* [Work to be completed]:
Find the lines in the listing below that have the word "strained" and give their count, nothing else.

* [Information provided]:
Relaxed structures: P63mc ZnO(11-20) on I-42d CuAlS2(101)

2 cells of ZnO(11-20) on 2 of CuAlS2(101), with [0001] along [010]; the film is strained by +4.5% and +1.5% in the plane and −3.3% along its normal. The learned potential PET-MAD placed the film on the substrate, for up to three pairs of terminations. DFT then relaxed up to 6 Å on each side of the interface, with the rest of the substrate held and the rest of the film rigid, and the same atoms of each slab alone.

The interface (16 Al, 16 Cu, 56 O, 32 S and 56 Zn atoms), relaxed in r2SCAN+rVV10:
176
Lattice="5.2772 0 0 0 11.7037 0 0 0 53.76" pbc="T T F"
S 3.625 3.98 7.058
S 0.986 9.832 7.058
Cu 5.18 2.683 7.667
Cu 2.542 8.535 7.667
Cu 4.951 5.254 8.296
Cu 2.312 11.106 8.296
S 1.429 1.525 8.597
S 4.068 7.377 8.597
Al 2.724 3.387 9
Al 0.085 9.239 9
S 1.389 5.112 9.714
S 4.028 10.964 9.714
Al 5.268 1.062 10.295
Al 2.629 6.914 10.295
S 3.947 2.801 10.853
S 1.308 8.653 10.853
Cu 5.276 4.571 11.457
Cu 2.637 10.423 11.457
S 1.284 0.474 12.052
S 3.923 6.326 12.052
Cu 2.639 2.234 12.64
Cu 0 8.086 12.64
S 1.319 4.01 13.26
S 3.958 9.862 13.26
Al 2.639 5.755 13.818
Al 0 11.607 13.818
S 3.993 1.663 14.407
S 1.354 7.515 14.407
Al 0 3.424 14.996
Al 2.639 9.276 14.996
S 3.958 5.169 15.553
S 1.319 11.02 15.553
Cu 2.639 1.093 16.173
Cu 0 6.945 16.173
S 1.284 2.853 16.762
S 3.923 8.705 16.762
Cu 2.639 4.614 17.351
Cu 0 10.466 17.351
S 3.958 0.538 17.971
S 1.319 6.39 17.971
Al 0 2.283 18.528
Al 2.639 8.134 18.528
S 3.993 4.043 19.117
S 1.354 9.895 19.117
Al 0.004 5.809 19.72
Al 2.638 11.655 19.7
S 1.326 1.691 20.261
S 3.945 7.545 20.294
Cu 2.616 3.488 20.849
Cu 5.27 9.322 20.894
S 1.347 5.275 21.449
S 3.874 11.073 21.494
Cu 5.268 1.106 22.018
Cu 2.711 6.99 22.191
S 4.054 2.961 22.541
S 1.293 8.753 22.716
Al 2.494 10.571 23.216
Al 0.137 4.656 23.253
S 1.194 0.584 23.884
S 4.18 6.421 23.942
Al 2.736 2.261 24.204
Al 5.23 8.356 24.49
S 1.593 4.133 24.849
S 3.739 9.989 24.991
O 3.571 1.658 25.599
Zn 5.195 0.725 26.124
O 0.575 8.197 26.145
Zn 2.513 8.447 26.391
Zn 5.018 6.324 26.477
Zn 2.465 2.677 26.794
O 3.23 6.773 26.835
O 0.747 2.075 27.167
O 0.322 11.181 27.745
Zn 4.997 9.317 27.835
O 0.478 5.401 27.997
O 3.017 9.483 28.021
Zn 5.154 3.504 28.093
Zn 2.449 5.55 28.05
O 3.196 3.715 28.205
Zn 2.196 11.212 28.18
O 3.05 0.666 29.448
Zn 5.071 0.659 29.386
O 0.397 8.384 29.443
Zn 5.028 6.488 29.535
Zn 2.382 2.558 29.639
Zn 2.407 8.376 29.561
O 3.062 6.545 29.679
O 0.423 2.498 29.754
O 0.406 11.321 31.024
O 0.402 5.482 31.11
Zn 5.053 9.422 31.066
O 3.049 9.466 31.105
Zn 2.408 11.344 31.115
O 3.044 3.609 31.165
Zn 5.016 3.62 31.176
Zn 2.384 5.465 31.153
O 3.047 0.672 32.672
Zn 5.043 0.657 32.673
O 0.41 2.539 32.673
Zn 2.404 2.554 32.672
O 3.047 6.523 32.672
Zn 5.043 6.508 32.673
O 0.41 8.391 32.673
Zn 2.404 8.405 32.672
O 3.047 3.597 34.235
Zn 5.043 3.583 34.236
O 0.41 5.465 34.236
Zn 2.404 5.479 34.235
O 3.047 9.449 34.235
Zn 5.043 9.434 34.236
O 0.41 11.317 34.236
Zn 2.404 11.331 34.235
O 3.047 0.672 35.798
Zn 5.043 0.657 35.799
O 0.41 2.539 35.8
Zn 2.404 2.554 35.799
O 3.047 6.523 35.798
Zn 5.043 6.508 35.799
O 0.41 8.391 35.8
Zn 2.404 8.405 35.799
O 3.047 3.597 37.362
Zn 5.043 3.583 37.362
O 0.41 5.465 37.363
Zn 2.404 5.479 37.362
O 3.047 9.449 37.362
Zn 5.043 9.434 37.362
O 0.41 11.317 37.363
Zn 2.404 11.331 37.362
O 3.047 0.672 38.925
Zn 5.043 0.657 38.925
O 0.41 2.539 38.926
Zn 2.404 2.554 38.925
O 3.047 6.523 38.925
Zn 5.043 6.508 38.925
O 0.41 8.391 38.926
Zn 2.404 8.405 38.925
O 3.047 3.597 40.488
Zn 5.043 3.583 40.489
O 0.41 5.465 40.489
Zn 2.404 5.479 40.488
O 3.047 9.449 40.488
Zn 5.043 9.434 40.489
O 0.41 11.317 40.489
Zn 2.404 11.331 40.488
O 3.047 0.672 42.051
Zn 5.043 0.657 42.052
O 0.41 2.539 42.053
Zn 2.404 2.554 42.051
O 3.047 6.523 42.051
Zn 5.043 6.508 42.052
O 0.41 8.391 42.053
Zn 2.404 8.405 42.051
O 3.037 3.588 43.614
Zn 5.03 3.597 43.58
O 0.398 5.477 43.617
Zn 2.392 5.466 43.581
O 3.037 9.44 43.614
Zn 5.03 9.449 43.58
O 0.398 11.329 43.617
Zn 2.392 11.318 43.581
O 3.044 0.656 45.176
Zn 5.033 0.695 45.228
Zn 2.395 2.52 45.229
O 0.405 2.56 45.177
O 3.044 6.508 45.176
Zn 5.033 6.547 45.228
O 0.405 8.412 45.177
Zn 2.395 8.372 45.229
Zn 4.906 3.814 46.454
Zn 2.265 5.255 46.456
Zn 4.906 9.666 46.454
Zn 2.265 11.107 46.456
O 3.073 3.587 46.698
O 0.433 5.485 46.701
O 3.073 9.438 46.698
O 0.433 11.337 46.701

The strained slab of P63mc ZnO(11-20) alone (56 O and 56 Zn atoms), relaxed in r2SCAN+rVV10:
112
Lattice="5.2772 0 0 0 11.7037 0 0 0 33.6" pbc="T T F"
O 3.118 0.668 6.684
O 0.478 2.564 6.682
O 3.117 6.519 6.685
O 0.478 8.416 6.683
Zn 4.951 0.894 6.931
Zn 2.31 2.336 6.928
Zn 4.951 6.745 6.93
Zn 2.31 8.188 6.928
O 3.087 3.589 8.21
Zn 5.077 3.626 8.155
O 0.449 5.491 8.207
Zn 2.438 5.452 8.152
O 3.087 9.44 8.208
Zn 5.077 9.477 8.154
O 0.45 11.343 8.208
Zn 2.439 11.304 8.152
O 3.08 0.671 9.766
Zn 5.074 0.674 9.806
Zn 2.436 2.549 9.805
O 0.441 2.555 9.765
O 3.079 6.522 9.767
Zn 5.074 6.526 9.806
O 0.442 8.407 9.765
Zn 2.436 8.401 9.806
O 3.086 3.61 11.337
Zn 5.081 3.588 11.326
O 0.448 5.465 11.336
Zn 2.442 5.485 11.324
Zn 5.081 9.44 11.326
O 3.087 9.462 11.337
O 0.448 11.317 11.337
Zn 2.443 11.337 11.324
O 3.083 0.677 12.889
Zn 5.078 0.662 12.889
O 0.445 2.544 12.89
Zn 2.439 2.559 12.889
O 3.083 6.529 12.889
Zn 5.078 6.514 12.889
O 0.445 8.396 12.89
Zn 2.439 8.411 12.889
O 3.083 3.603 14.452
Zn 5.078 3.588 14.452
O 0.445 5.47 14.453
Zn 2.439 5.485 14.452
Zn 5.078 9.44 14.452
O 3.083 9.455 14.452
O 0.445 11.322 14.453
Zn 2.439 11.337 14.452
O 3.083 0.677 16.015
Zn 5.078 0.662 16.016
O 0.445 2.544 16.016
Zn 2.439 2.559 16.015
O 3.083 6.529 16.015
Zn 5.078 6.514 16.016
O 0.445 8.396 16.016
Zn 2.439 8.411 16.015
O 3.083 3.603 17.578
Zn 5.078 3.588 17.579
O 0.445 5.47 17.579
Zn 2.439 5.485 17.578
Zn 5.078 9.44 17.579
O 3.083 9.455 17.578
O 0.445 11.322 17.579
Zn 2.439 11.337 17.578
O 3.083 0.677 19.141
Zn 5.078 0.662 19.142
O 0.445 2.544 19.143
Zn 2.439 2.559 19.142
O 3.083 6.529 19.141
Zn 5.078 6.514 19.142
O 0.445 8.396 19.143
Zn 2.439 8.411 19.142
O 3.083 3.603 20.705
Zn 5.078 3.588 20.705
O 0.445 5.47 20.706
Zn 2.439 5.485 20.705
Zn 5.078 9.44 20.705
O 3.083 9.455 20.705
O 0.445 11.322 20.706
Zn 2.439 11.337 20.705
O 3.083 0.677 22.268
Zn 5.078 0.662 22.268
O 0.445 2.544 22.269
Zn 2.439 2.559 22.268
O 3.083 6.529 22.268
Zn 5.078 6.514 22.268
O 0.445 8.396 22.269
Zn 2.439 8.411 22.268
O 3.072 3.594 23.831
Zn 5.066 3.603 23.797
O 0.434 5.483 23.833
Zn 2.428 5.471 23.797
O 3.072 9.445 23.831
Zn 5.066 9.454 23.797
O 0.434 11.335 23.833
Zn 2.428 11.323 23.797
O 3.079 0.661 25.393
Zn 5.069 0.7 25.444
Zn 2.43 2.525 25.445
O 0.441 2.566 25.394
O 3.079 6.513 25.393
Zn 5.069 6.552 25.444
O 0.441 8.417 25.394
Zn 2.43 8.377 25.445
Zn 4.941 3.82 26.671
Zn 2.301 5.261 26.673
Zn 4.941 9.672 26.671
Zn 2.301 11.113 26.673
O 3.108 3.592 26.915
O 0.469 5.49 26.918
O 3.108 9.444 26.915
O 0.469 11.342 26.918

The interface (16 Al, 16 Cu, 56 O, 32 S and 56 Zn atoms), relaxed in r2SCAN+rVV10:
176
Lattice="5.2772 0 0 0 11.7037 0 0 0 53.76" pbc="T T F"
S 1.328 1.626 7.091
S 3.966 7.478 7.091
S 1.307 5.178 8.023
S 3.946 11.03 8.023
Al 2.225 3.203 8.249
Al 4.864 9.055 8.249
Al 0.011 0.973 8.729
Al 2.65 6.825 8.729
S 4.05 2.791 9.433
S 1.412 8.643 9.433
Cu 0.157 4.574 9.892
Cu 2.795 10.426 9.892
S 1.29 0.417 10.546
S 3.929 6.269 10.546
Cu 2.597 2.208 11.095
Cu 5.235 8.059 11.095
S 1.332 4.004 11.772
S 3.97 9.855 11.772
Al 2.639 5.755 12.32
Al 0 11.607 12.32
S 3.993 1.663 12.909
S 1.354 7.515 12.909
Al 0 3.424 13.498
Al 2.639 9.276 13.498
S 3.958 5.169 14.055
S 1.319 11.02 14.055
Cu 2.639 1.093 14.675
Cu 0 6.945 14.675
S 1.284 2.853 15.264
S 3.923 8.705 15.264
Cu 2.639 4.614 15.853
Cu 0 10.466 15.853
S 3.958 0.538 16.473
S 1.319 6.39 16.473
Al 0 2.283 17.03
Al 2.639 8.134 17.03
S 3.993 4.043 17.619
S 1.354 9.895 17.619
Al 0 5.803 18.208
Al 2.639 11.655 18.208
S 1.319 1.696 18.766
S 3.958 7.548 18.766
Cu 2.639 3.472 19.385
Cu 0 9.324 19.385
S 1.303 5.237 19.941
S 3.92 11.095 19.998
Cu 2.619 7.008 20.548
Cu 0.106 1.077 20.646
S 3.998 2.863 21.117
S 1.323 8.781 21.18
Al 5.274 4.63 21.674
Al 2.64 10.517 21.777
S 4.015 6.415 22.258
S 1.372 0.55 22.511
Al 2.728 2.367 22.913
Al 0.044 8.128 22.939
S 1.388 4.122 23.346
S 4.06 9.968 23.473
Cu 2.434 6.11 23.781
Cu 5.234 0.202 24.312
Cu 2.536 9.024 24.691
S 3.821 1.929 24.788
S 1.017 7.469 24.819
Cu 0.481 2.947 25.102
Zn 3.682 3.704 26.445
O 1.723 3.752 26.436
O 4.395 5.461 26.417
O 4.883 11.388 26.4
Zn 1.026 5.575 26.483
O 2.249 9.688 26.607
Zn 1.486 11.42 26.601
Zn 4.164 9.674 26.691
Zn 4.049 0.792 27.88
O 1.905 6.606 27.934
Zn 3.894 6.564 27.899
O 2.052 0.864 28.01
Zn 1.243 2.698 28.007
O 4.536 2.671 27.98
O 4.68 8.423 28.018
Zn 1.401 8.494 27.954
Zn 3.93 3.711 29.546
Zn 1.283 5.6 29.535
O 4.573 5.585 29.527
O 1.995 9.563 29.541
Zn 1.359 11.444 29.545
O 4.636 11.42 29.479
O 1.939 3.728 29.55
Zn 3.985 9.535 29.563
O 1.982 0.789 31.086
Zn 3.978 0.764 31.06
O 4.603 2.645 31.087
Zn 1.317 2.667 31.098
O 1.962 6.644 31.079
Zn 3.954 6.621 31.082
Zn 1.329 8.517 31.093
O 4.616 8.499 31.102
O 1.969 3.717 32.643
Zn 3.964 3.702 32.643
Zn 1.325 5.599 32.643
O 4.608 5.585 32.644
O 1.969 9.569 32.643
Zn 3.964 9.554 32.643
O 4.608 11.437 32.644
Zn 1.325 11.451 32.643
O 1.969 0.791 34.206
Zn 3.964 0.776 34.207
Zn 1.325 2.674 34.206
O 4.608 2.659 34.207
O 1.969 6.643 34.206
Zn 3.964 6.628 34.207
Zn 1.325 8.525 34.206
O 4.608 8.511 34.207
O 1.969 3.717 35.769
Zn 3.964 3.702 35.77
Zn 1.325 5.599 35.769
O 4.608 5.585 35.77
O 1.969 9.569 35.769
Zn 3.964 9.554 35.77
O 4.608 11.437 35.77
Zn 1.325 11.451 35.769
O 1.969 0.791 37.332
Zn 3.964 0.776 37.333
Zn 1.325 2.674 37.333
O 4.608 2.659 37.334
O 1.969 6.643 37.332
Zn 3.964 6.628 37.333
Zn 1.325 8.525 37.333
O 4.608 8.511 37.334
O 1.969 3.717 38.896
Zn 3.964 3.702 38.896
Zn 1.325 5.599 38.896
O 4.608 5.585 38.897
O 1.969 9.569 38.896
Zn 3.964 9.554 38.896
O 4.608 11.437 38.897
Zn 1.325 11.451 38.896
O 1.969 0.791 40.459
Zn 3.964 0.776 40.459
Zn 1.325 2.674 40.459
O 4.608 2.659 40.46
O 1.969 6.643 40.459
Zn 3.964 6.628 40.459
Zn 1.325 8.525 40.459
O 4.608 8.511 40.46
O 1.969 3.717 42.022
Zn 3.964 3.702 42.023
Zn 1.325 5.599 42.022
O 4.608 5.585 42.023
O 1.969 9.569 42.022
Zn 3.964 9.554 42.023
O 4.608 11.437 42.023
Zn 1.325 11.451 42.022
O 1.958 0.782 43.585
Zn 3.952 0.791 43.551
Zn 1.313 2.66 43.551
O 4.597 2.671 43.587
O 1.958 6.634 43.585
Zn 3.952 6.643 43.551
Zn 1.313 8.512 43.551
O 4.597 8.523 43.587
O 1.965 3.701 45.147
O 4.604 5.606 45.148
O 1.965 9.553 45.147
O 4.604 11.458 45.148
Zn 3.955 3.741 45.199
Zn 1.316 5.566 45.2
Zn 3.955 9.592 45.199
Zn 1.316 11.417 45.2
Zn 3.827 1.008 46.425
Zn 1.187 2.45 46.427
Zn 3.827 6.86 46.425
Zn 1.187 8.301 46.427
O 1.994 0.781 46.669
O 4.632 2.679 46.672
O 1.994 6.633 46.669
O 4.632 8.531 46.672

* [Completed exercise]:
2